Assignment: Scan the records beneath this line for the line holding "CsCl-type HoZn by" and the line holding "HfV2Pd9 (No. 139)", then transcribe exactly those two and all lines between.

--- --- ---

First-principles data

PdSnSe4 (P2/m) by r²SCAN+rVV10 -> Bader volume averaged over Pd sites 15.8 Å³, Bader volume averaged over Sn sites 16.8 Å³, Bader volume averaged over Se sites 26.5 Å³
Sc3CrB7 (No. 63) by r2SCAN meta-GGA -> Bader volume averaged over Sc sites 9.7 Å³, Bader volume averaged over Cr sites 9.1 Å³, Bader volume averaged over B sites 10.2 Å³
CsCl-type HoZn by r2SCAN meta-GGA -> Bader volume averaged over Ho sites 18.4 Å³, Bader volume averaged over Zn sites 25.5 Å³
Sc2SiS (No. 63) by r2SCAN meta-GGA -> Bader volume averaged over Sc sites 11.2 Å³, Bader volume averaged over Si sites 24.0 Å³, Bader volume averaged over S sites 25.3 Å³
HfV2Pd9 (No. 139) by r2SCAN meta-GGA -> Bader volume averaged over Hf sites 12.3 Å³, Bader volume averaged over V sites 10.3 Å³, Bader volume averaged over Pd sites 16.4 Å³
Tl2AgScCl6 (No. 148) by r²SCAN+rVV10 -> Bader volume averaged over Tl sites 31.3 Å³, Bader volume averaged over Ag sites 18.4 Å³, Bader volume averaged over Sc sites 9.5 Å³, Bader volume averaged over Cl sites 28.5 Å³
WNi2Rh2 (No. 12) by r2SCAN meta-GGA -> Bader volume averaged over W sites 13.3 Å³, Bader volume averaged over Ni sites 10.9 Å³, Bader volume averaged over Rh sites 14.6 Å³
ScRhIrZn (No. 47) by r2SCAN meta-GGA -> Bader volume averaged over Sc sites 9.1 Å³, Bader volume averaged over Rh sites 18.2 Å³, Bader volume averaged over Ir sites 20.6 Å³, Bader volume averaged over Zn sites 11.3 Å³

--- --- ---

Completed task:
CsCl-type HoZn by r2SCAN meta-GGA -> Bader volume averaged over Ho sites 18.4 Å³, Bader volume averaged over Zn sites 25.5 Å³
Sc2SiS (No. 63) by r2SCAN meta-GGA -> Bader volume averaged over Sc sites 11.2 Å³, Bader volume averaged over Si sites 24.0 Å³, Bader volume averaged over S sites 25.3 Å³
HfV2Pd9 (No. 139) by r2SCAN meta-GGA -> Bader volume averaged over Hf sites 12.3 Å³, Bader volume averaged over V sites 10.3 Å³, Bader volume averaged over Pd sites 16.4 Å³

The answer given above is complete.